#### Exercise instructions
Would you transcribe exactly the lines below, starting at the one that contains "check & -0.18 \\" and ending with the last line, both included? Leave out all other lines.

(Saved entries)

crystal & method & remark & hole barrier from the first layer into the second layer [eV] \\
\hline
Si0.9375Ge0.03125Sn0.03125/MgS on GaAs(110) & ML-HSE06+SOC & this method failed a lab check & 2.39 \\
In0.25Ga0.75As0.0625P0.9375/In0.0625Ga0.9375As on GaAs(001) & ML-HSE06+SOC & this method failed a lab check & -0.38 \\
Al0.8125In0.1875P/Hg0.3125Zn0.6875S0.0625Se0.9375, (001) orientation, at the in-plane lattice constant of Ge & ML-HSE06+SOC & this method failed a lab check & -0.18 \\
Cd0.8125Mg0.1875S0.8125Te0.1875/InP on InP(110) & ML-HSE06+SOC & this method failed a lab check & -0.48 \\
Al0.0625Ga0.9375As0.5625Sb0.4375/Mg0.75Zn0.25Se, (001) orientation, at the in-plane lattice constant of InP & ML-HSE06+SOC & this method failed a lab check & 1.96 \\
GaSb0.8125As0.1875/Al0.25In0.75As, (001) orientation, at the in-plane lattice constant of AlAs & ML-HSE06+SOC & this method failed a lab check & 0.84 \\
Ga0.3125In0.6875As/Al0.5625In0.4375As, (001) orientation, at the in-plane lattice constant of GaP & ML-HSE06+SOC & this method failed a lab check & 0.40 \\
In0.3125Ga0.6875As0.25Sb0.75/CdS0.625Se0.375 on GaSb(001) & ML-HSE06+SOC & this method failed a lab check & 1.53 \\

#### Result for this exercise
Al0.8125In0.1875P/Hg0.3125Zn0.6875S0.0625Se0.9375, (001) orientation, at the in-plane lattice constant of Ge & ML-HSE06+SOC & this method failed a lab check & -0.18 \\
Cd0.8125Mg0.1875S0.8125Te0.1875/InP on InP(110) & ML-HSE06+SOC & this method failed a lab check & -0.48 \\
Al0.0625Ga0.9375As0.5625Sb0.4375/Mg0.75Zn0.25Se, (001) orientation, at the in-plane lattice constant of InP & ML-HSE06+SOC & this method failed a lab check & 1.96 \\
GaSb0.8125As0.1875/Al0.25In0.75As, (001) orientation, at the in-plane lattice constant of AlAs & ML-HSE06+SOC & this method failed a lab check & 0.84 \\
Ga0.3125In0.6875As/Al0.5625In0.4375As, (001) orientation, at the in-plane lattice constant of GaP & ML-HSE06+SOC & this method failed a lab check & 0.40 \\
In0.3125Ga0.6875As0.25Sb0.75/CdS0.625Se0.375 on GaSb(001) & ML-HSE06+SOC & this method failed a lab check & 1.53 \\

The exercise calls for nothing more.